■ AIM OF THE TASK: Lines in the listing below that hold "uniaxial" are the ones to copy.

■ EXCERPTED RECORDS:
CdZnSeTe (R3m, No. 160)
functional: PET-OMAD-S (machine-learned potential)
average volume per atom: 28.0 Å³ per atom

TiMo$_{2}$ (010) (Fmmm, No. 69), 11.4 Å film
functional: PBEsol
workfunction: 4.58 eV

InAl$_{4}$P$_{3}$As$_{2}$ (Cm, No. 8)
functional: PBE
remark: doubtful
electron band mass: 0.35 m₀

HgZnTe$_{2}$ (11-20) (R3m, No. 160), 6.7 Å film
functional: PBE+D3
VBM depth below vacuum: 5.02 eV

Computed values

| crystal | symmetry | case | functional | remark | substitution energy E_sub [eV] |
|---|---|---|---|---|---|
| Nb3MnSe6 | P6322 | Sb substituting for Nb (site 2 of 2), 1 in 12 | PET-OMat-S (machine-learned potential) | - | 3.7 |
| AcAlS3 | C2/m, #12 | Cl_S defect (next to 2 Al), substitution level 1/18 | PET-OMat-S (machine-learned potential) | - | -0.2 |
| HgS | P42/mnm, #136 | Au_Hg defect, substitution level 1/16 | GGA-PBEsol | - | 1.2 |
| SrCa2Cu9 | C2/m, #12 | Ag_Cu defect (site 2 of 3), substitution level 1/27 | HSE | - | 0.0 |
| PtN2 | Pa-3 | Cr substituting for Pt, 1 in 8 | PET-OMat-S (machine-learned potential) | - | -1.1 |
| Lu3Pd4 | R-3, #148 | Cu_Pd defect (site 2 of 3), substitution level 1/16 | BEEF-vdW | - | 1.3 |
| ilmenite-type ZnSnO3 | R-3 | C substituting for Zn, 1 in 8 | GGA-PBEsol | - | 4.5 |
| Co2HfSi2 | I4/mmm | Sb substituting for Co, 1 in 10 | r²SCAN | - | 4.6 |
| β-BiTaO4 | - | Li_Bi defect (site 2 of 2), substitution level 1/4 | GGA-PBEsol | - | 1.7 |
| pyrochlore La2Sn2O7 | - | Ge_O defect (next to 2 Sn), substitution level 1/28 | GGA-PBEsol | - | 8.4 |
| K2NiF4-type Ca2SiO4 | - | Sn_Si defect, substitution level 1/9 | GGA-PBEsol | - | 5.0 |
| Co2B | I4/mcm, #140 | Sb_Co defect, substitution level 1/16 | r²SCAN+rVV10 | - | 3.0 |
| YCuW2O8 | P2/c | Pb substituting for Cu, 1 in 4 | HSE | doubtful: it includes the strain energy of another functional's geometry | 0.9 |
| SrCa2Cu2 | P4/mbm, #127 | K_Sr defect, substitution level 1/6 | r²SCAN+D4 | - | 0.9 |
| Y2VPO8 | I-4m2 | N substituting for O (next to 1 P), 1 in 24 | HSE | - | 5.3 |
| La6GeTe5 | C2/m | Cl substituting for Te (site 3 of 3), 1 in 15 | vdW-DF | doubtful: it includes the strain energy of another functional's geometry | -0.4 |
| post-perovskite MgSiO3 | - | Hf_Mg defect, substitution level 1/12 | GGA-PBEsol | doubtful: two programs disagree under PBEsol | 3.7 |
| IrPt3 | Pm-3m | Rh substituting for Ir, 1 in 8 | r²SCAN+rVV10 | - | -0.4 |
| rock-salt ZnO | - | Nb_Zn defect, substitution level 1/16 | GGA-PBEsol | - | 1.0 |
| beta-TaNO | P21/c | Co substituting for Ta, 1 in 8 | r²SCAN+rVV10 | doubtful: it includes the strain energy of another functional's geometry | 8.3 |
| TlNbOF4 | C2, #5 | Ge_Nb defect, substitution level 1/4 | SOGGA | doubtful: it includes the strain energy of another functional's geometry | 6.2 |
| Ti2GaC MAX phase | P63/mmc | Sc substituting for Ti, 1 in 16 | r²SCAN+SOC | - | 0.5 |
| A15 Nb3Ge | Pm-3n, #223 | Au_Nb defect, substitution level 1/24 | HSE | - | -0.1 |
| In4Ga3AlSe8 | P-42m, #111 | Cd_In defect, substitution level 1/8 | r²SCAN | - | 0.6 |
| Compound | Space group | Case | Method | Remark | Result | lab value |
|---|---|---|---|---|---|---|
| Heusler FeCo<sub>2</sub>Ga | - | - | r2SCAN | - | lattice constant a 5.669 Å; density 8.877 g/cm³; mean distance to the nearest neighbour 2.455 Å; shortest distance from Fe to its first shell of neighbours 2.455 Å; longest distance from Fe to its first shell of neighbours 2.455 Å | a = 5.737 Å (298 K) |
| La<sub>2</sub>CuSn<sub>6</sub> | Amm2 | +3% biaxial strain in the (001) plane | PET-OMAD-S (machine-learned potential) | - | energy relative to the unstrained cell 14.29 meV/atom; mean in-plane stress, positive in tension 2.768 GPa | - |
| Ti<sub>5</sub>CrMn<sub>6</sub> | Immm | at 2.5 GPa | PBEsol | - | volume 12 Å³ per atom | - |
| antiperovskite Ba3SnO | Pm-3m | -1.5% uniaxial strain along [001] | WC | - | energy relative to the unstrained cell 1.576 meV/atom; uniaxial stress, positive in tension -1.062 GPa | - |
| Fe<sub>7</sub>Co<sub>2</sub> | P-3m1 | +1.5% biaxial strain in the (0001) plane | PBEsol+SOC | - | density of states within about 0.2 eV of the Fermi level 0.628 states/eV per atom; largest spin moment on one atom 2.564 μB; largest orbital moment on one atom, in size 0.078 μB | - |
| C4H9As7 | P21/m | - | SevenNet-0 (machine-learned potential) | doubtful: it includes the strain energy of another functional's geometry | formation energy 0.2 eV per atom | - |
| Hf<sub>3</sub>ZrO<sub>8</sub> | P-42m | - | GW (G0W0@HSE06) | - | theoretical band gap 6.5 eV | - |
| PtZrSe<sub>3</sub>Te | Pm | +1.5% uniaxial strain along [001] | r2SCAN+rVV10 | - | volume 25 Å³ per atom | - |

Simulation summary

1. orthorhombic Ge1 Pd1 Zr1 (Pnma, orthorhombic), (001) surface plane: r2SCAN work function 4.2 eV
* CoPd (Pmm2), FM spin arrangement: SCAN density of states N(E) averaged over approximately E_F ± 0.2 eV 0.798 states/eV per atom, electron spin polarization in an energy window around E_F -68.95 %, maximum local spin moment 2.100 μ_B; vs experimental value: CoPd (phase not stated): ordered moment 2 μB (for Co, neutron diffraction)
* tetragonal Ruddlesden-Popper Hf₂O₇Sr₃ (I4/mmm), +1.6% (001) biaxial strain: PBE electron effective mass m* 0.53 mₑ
--
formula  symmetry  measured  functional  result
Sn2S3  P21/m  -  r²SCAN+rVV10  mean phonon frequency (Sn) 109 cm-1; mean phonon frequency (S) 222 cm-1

■ WRITTEN RESPONSE:
| antiperovskite Ba3SnO | Pm-3m | -1.5% uniaxial strain along [001] | WC | - | energy relative to the unstrained cell 1.576 meV/atom; uniaxial stress, positive in tension -1.062 GPa | - |
| PtZrSe<sub>3</sub>Te | Pm | +1.5% uniaxial strain along [001] | r2SCAN+rVV10 | - | volume 25 Å³ per atom | - |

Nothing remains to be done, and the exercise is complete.